◆ **TASK**
Provide the entries once more, identical in every word.
= = = = = = =
r²SCAN+rVV10 run on amorphous phase of Hf2Si2O5N2, reaction Hf-O + HF → Hf-F + H-O of one molecule with one Hf-O bond, in the final state, for one site chosen for a low-lying TS (bond length 2.02 Å, attacked Hf neighbors: 6 O, leaving O neighbors: 2 Hf, Hf–O–Hf angle: 104°) (remark: a learned potential made the glass; other bonds change too; the molecule falls apart with no barrier; the attacked bond doesn't fully break) finished: Bader charge of the attacked Hf = 2.68 e, Bader charge of the leaving O = -1.32 e, Bader charge of the molecule's F = -0.76 e, Bader charge of the transferred H = 0.66 e
r²SCAN with a full core hole run on non-crystalline InGaZnO4 formed by cooling at 3 kelvin per picosecond, O atom (neighbours Ga at 2.02 Å (which has 5 O), In at 2.12 Å (5 O), In at 2.18 Å (6 O), Zn at 2.20 Å (5 O)), defect-free quenched configuration #3, spectral broadening 1 eV, measured ZnO peak used as the energy calibration standard (remark: such values missed their lab check; a learned potential made the glass) finished: onset of the O K-edge absorption (where the cross-section reaches 0.25 Mb) = 531.62 eV, centroid of the O K-edge absorption (over 528 to 548 eV) = 538.43 eV, peak energy of the O K-edge absorption (1st of 3 peaks) = 533.7 eV, peak energy of the O K-edge absorption (2nd of 3 peaks) = 536.2 eV, peak energy of the O K-edge absorption (3rd of 3 peaks) = 540.4 eV
HSE06 run on V_O with 2 added H near the a-Al2O3/a-In3GaZn2O8 interface, distance from interface 1 into the amorphous Al2O3: 0.4 Å (remark: one site in one model; the passivant doesn't stay bonded at the defect) finished: net spin moment (charge state +4) = 0.00 μB
HSE06 run on C on B's site beside C on N's site in free-standing monolayer h-BN (remark: not checked against measurements) finished: binding energy (positive if they attract) (between neutral defects) = 4.08 eV
r²SCAN+rVV10 on r²SCAN geometries run on single interstitial Rh atom in a-HfSiO4, defect charge -1, E_F at mid-gap, mean over cells (lowest-energy site in each) (remark: not checked against measurements; a learned potential made the glass) finished: solution energy (against bulk Rh) = 3.04 eV, solution energy (against a free Rh atom) = -2.75 eV
r²SCAN on r²SCAN+rVV10 geometries run on Si(100)-(2×1):H with H–Si–Si–H dimers, intact adsorbed NbCl5, areal coverage of 0.85 per square nanometer finished: shift of the vacuum level by the adsorbate (relative to the adsorbate-free surface) = 0.34 eV
r²SCAN+rVV10 run on Ta(NMe2)5 adsorbed on α-cristobalite SiO2(101) with 4.9 Si-CH3 per nm², coverage 0.61 × 10¹⁴ cm⁻², molecular state finished: net Bader charge on the adsorbate = 0.00 e, vacuum level shift on adsorption = 0.08 eV
PBE0-D3(BJ) run on gas-phase reaction ZnHPh → Zn + C6H6 (remark: not checked against measurements) finished: activation enthalpy at 298 K (one step) = 325.1 kJ/mol, activation entropy at 298 K and 1 bar (one step) = 29 J/(mol K)
ωB97M-V/SMD//B3LYP-D4 run on splitting of Zr(OH)3-OZr(OH)3 (model cluster for ZrO2) at its Zr–O bond by the HF2⁻ anion together with the NH4⁺ cation in aqueous medium, with 3 extra waters treated explicitly, 1 mol L⁻¹ preassembled etchant, metal first coordinates the incoming group (remark: this method missed its lab check; in ωB97M-V/SMD it lies below a neighboring minimum, so is no barrier from that side; includes the metal's uptake of water; the metal may hold too few waters; forms with a further bridge, which can be much lower, were left out) finished: Gibbs energy of the third transition state relative to the separated reactants (Zr-F forms, 25 °C) = -91.7 kJ/mol, Gibbs energy of the fourth transition state relative to the separated reactants (Zr-O breaks, 25 °C) = -106.8 kJ/mol
rev-vdW-DF2 on r²SCAN+rVV10 geometries run on W adatom on a free-standing 1T-PtS2 monolayer with a nearest-neighbour S divacancy across the layer, one vacancy in the top and one in the bottom face (remark: the same calculation in r2SCAN+rVV10 missed its lab check; the empty opening is metastable; a lower state that displaces an atom of the sheet isn't counted) finished: binding energy (at its deepest site, against the free atom, positive if bound) = 6.93 eV
RPBE on rescaled r²SCAN geometries run on cobalt disilicide (CoSi2) (Fm-3m), unsupported (100) film with a thickness of 1.24 nm, made, 9-atomic-layer slab, Si termination on both surfaces, ordered N overlayer adsorbed on the upper one at a coverage of 7.1 atoms/nm² (remark: not checked against measurements) finished: adsorption energy per N atom (against ½ N2, negative if bound, without zero-point energy) = -0.53 eV
HSE06-D3(BJ)//r²SCAN+rVV10 run on amorphous Al2O3 with 7.2 OH/nm², reaction W(CO)6 → W(CO)5* + CO at a full inhibitor layer of aniline (bound by aniline + OH* → C6H6N* + H2O; 4.5 per nm²), 1.11 nm² of surface per supercell (remark: not checked against measurements; from a constrained structure, not a true saddle; one patch of a glass that a learned potential made; the slab has a lower form) finished: transition-state energy (relative to the separated reactants) = 7.21 eV, activation barrier (from the adsorbed state) = 7.64 eV, shift of the transition-state energy by the inhibitor (inhibited less uninhibited surface, each at its best site) = 6.74 eV
DD-RSH-CAM run on 2H-tungsten diselenide, Sc_{W} center (remark: a charge may not be stable; this method missed its lab check) finished: lowest stable charge = -3 e
rev-vdW-DF2 run on the reaction CH2CCHCCH* → CH2CCHCC* + H* on Al/Rh-terminated RhAl(110) (remark: not checked against measurements) finished: reaction energy (each species adsorbed separately) = 0.51 eV
transition-state theory on ωB97M(2)//PBE0-D3(BJ) run on gas-phase reaction SiEt4 + H2S → SiEt3(SH) + C2H6 (remark: not checked against measurements; the barrier from the reactants' complex may be much higher) finished: log10 of the rate per molecule in s⁻¹ under 100 Pa of the co-reactant (200 °C) = -21.2, log10 of the rate per molecule in s⁻¹ under 100 Pa of the co-reactant (300 °C) = -17.0, log10 of the rate per molecule in s⁻¹ under 100 Pa of the co-reactant (400 °C) = -14.0
harmonic transition-state theory on RPBE//rev-vdW-DF2 run on AlH(CH3)2* → Al(CH3)2* + H* on Al/Ir-terminated IrAl(110) (remark: it probably has a faster way to split) finished: log10 of the backward rate constant in s⁻¹ (300 °C, per site at unit coverages) = 12.0, log10 of the reaction probability per collision from the gas (300 °C) = 0.0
= = = = = = =
◆ **ANSWER TO THIS EXERCISE**
r²SCAN+rVV10 run on amorphous phase of Hf2Si2O5N2, reaction Hf-O + HF → Hf-F + H-O of one molecule with one Hf-O bond, in the final state, for one site chosen for a low-lying TS (bond length 2.02 Å, attacked Hf neighbors: 6 O, leaving O neighbors: 2 Hf, Hf–O–Hf angle: 104°) (remark: a learned potential made the glass; other bonds change too; the molecule falls apart with no barrier; the attacked bond doesn't fully break) finished: Bader charge of the attacked Hf = 2.68 e, Bader charge of the leaving O = -1.32 e, Bader charge of the molecule's F = -0.76 e, Bader charge of the transferred H = 0.66 e
r²SCAN with a full core hole run on non-crystalline InGaZnO4 formed by cooling at 3 kelvin per picosecond, O atom (neighbours Ga at 2.02 Å (which has 5 O), In at 2.12 Å (5 O), In at 2.18 Å (6 O), Zn at 2.20 Å (5 O)), defect-free quenched configuration #3, spectral broadening 1 eV, measured ZnO peak used as the energy calibration standard (remark: such values missed their lab check; a learned potential made the glass) finished: onset of the O K-edge absorption (where the cross-section reaches 0.25 Mb) = 531.62 eV, centroid of the O K-edge absorption (over 528 to 548 eV) = 538.43 eV, peak energy of the O K-edge absorption (1st of 3 peaks) = 533.7 eV, peak energy of the O K-edge absorption (2nd of 3 peaks) = 536.2 eV, peak energy of the O K-edge absorption (3rd of 3 peaks) = 540.4 eV
HSE06 run on V_O with 2 added H near the a-Al2O3/a-In3GaZn2O8 interface, distance from interface 1 into the amorphous Al2O3: 0.4 Å (remark: one site in one model; the passivant doesn't stay bonded at the defect) finished: net spin moment (charge state +4) = 0.00 μB
HSE06 run on C on B's site beside C on N's site in free-standing monolayer h-BN (remark: not checked against measurements) finished: binding energy (positive if they attract) (between neutral defects) = 4.08 eV
r²SCAN+rVV10 on r²SCAN geometries run on single interstitial Rh atom in a-HfSiO4, defect charge -1, E_F at mid-gap, mean over cells (lowest-energy site in each) (remark: not checked against measurements; a learned potential made the glass) finished: solution energy (against bulk Rh) = 3.04 eV, solution energy (against a free Rh atom) = -2.75 eV
r²SCAN on r²SCAN+rVV10 geometries run on Si(100)-(2×1):H with H–Si–Si–H dimers, intact adsorbed NbCl5, areal coverage of 0.85 per square nanometer finished: shift of the vacuum level by the adsorbate (relative to the adsorbate-free surface) = 0.34 eV
r²SCAN+rVV10 run on Ta(NMe2)5 adsorbed on α-cristobalite SiO2(101) with 4.9 Si-CH3 per nm², coverage 0.61 × 10¹⁴ cm⁻², molecular state finished: net Bader charge on the adsorbate = 0.00 e, vacuum level shift on adsorption = 0.08 eV
PBE0-D3(BJ) run on gas-phase reaction ZnHPh → Zn + C6H6 (remark: not checked against measurements) finished: activation enthalpy at 298 K (one step) = 325.1 kJ/mol, activation entropy at 298 K and 1 bar (one step) = 29 J/(mol K)
ωB97M-V/SMD//B3LYP-D4 run on splitting of Zr(OH)3-OZr(OH)3 (model cluster for ZrO2) at its Zr–O bond by the HF2⁻ anion together with the NH4⁺ cation in aqueous medium, with 3 extra waters treated explicitly, 1 mol L⁻¹ preassembled etchant, metal first coordinates the incoming group (remark: this method missed its lab check; in ωB97M-V/SMD it lies below a neighboring minimum, so is no barrier from that side; includes the metal's uptake of water; the metal may hold too few waters; forms with a further bridge, which can be much lower, were left out) finished: Gibbs energy of the third transition state relative to the separated reactants (Zr-F forms, 25 °C) = -91.7 kJ/mol, Gibbs energy of the fourth transition state relative to the separated reactants (Zr-O breaks, 25 °C) = -106.8 kJ/mol
rev-vdW-DF2 on r²SCAN+rVV10 geometries run on W adatom on a free-standing 1T-PtS2 monolayer with a nearest-neighbour S divacancy across the layer, one vacancy in the top and one in the bottom face (remark: the same calculation in r2SCAN+rVV10 missed its lab check; the empty opening is metastable; a lower state that displaces an atom of the sheet isn't counted) finished: binding energy (at its deepest site, against the free atom, positive if bound) = 6.93 eV
RPBE on rescaled r²SCAN geometries run on cobalt disilicide (CoSi2) (Fm-3m), unsupported (100) film with a thickness of 1.24 nm, made, 9-atomic-layer slab, Si termination on both surfaces, ordered N overlayer adsorbed on the upper one at a coverage of 7.1 atoms/nm² (remark: not checked against measurements) finished: adsorption energy per N atom (against ½ N2, negative if bound, without zero-point energy) = -0.53 eV
HSE06-D3(BJ)//r²SCAN+rVV10 run on amorphous Al2O3 with 7.2 OH/nm², reaction W(CO)6 → W(CO)5* + CO at a full inhibitor layer of aniline (bound by aniline + OH* → C6H6N* + H2O; 4.5 per nm²), 1.11 nm² of surface per supercell (remark: not checked against measurements; from a constrained structure, not a true saddle; one patch of a glass that a learned potential made; the slab has a lower form) finished: transition-state energy (relative to the separated reactants) = 7.21 eV, activation barrier (from the adsorbed state) = 7.64 eV, shift of the transition-state energy by the inhibitor (inhibited less uninhibited surface, each at its best site) = 6.74 eV
DD-RSH-CAM run on 2H-tungsten diselenide, Sc_{W} center (remark: a charge may not be stable; this method missed its lab check) finished: lowest stable charge = -3 e
rev-vdW-DF2 run on the reaction CH2CCHCCH* → CH2CCHCC* + H* on Al/Rh-terminated RhAl(110) (remark: not checked against measurements) finished: reaction energy (each species adsorbed separately) = 0.51 eV
transition-state theory on ωB97M(2)//PBE0-D3(BJ) run on gas-phase reaction SiEt4 + H2S → SiEt3(SH) + C2H6 (remark: not checked against measurements; the barrier from the reactants' complex may be much higher) finished: log10 of the rate per molecule in s⁻¹ under 100 Pa of the co-reactant (200 °C) = -21.2, log10 of the rate per molecule in s⁻¹ under 100 Pa of the co-reactant (300 °C) = -17.0, log10 of the rate per molecule in s⁻¹ under 100 Pa of the co-reactant (400 °C) = -14.0
harmonic transition-state theory on RPBE//rev-vdW-DF2 run on AlH(CH3)2* → Al(CH3)2* + H* on Al/Ir-terminated IrAl(110) (remark: it probably has a faster way to split) finished: log10 of the backward rate constant in s⁻¹ (300 °C, per site at unit coverages) = 12.0, log10 of the reaction probability per collision from the gas (300 °C) = 0.0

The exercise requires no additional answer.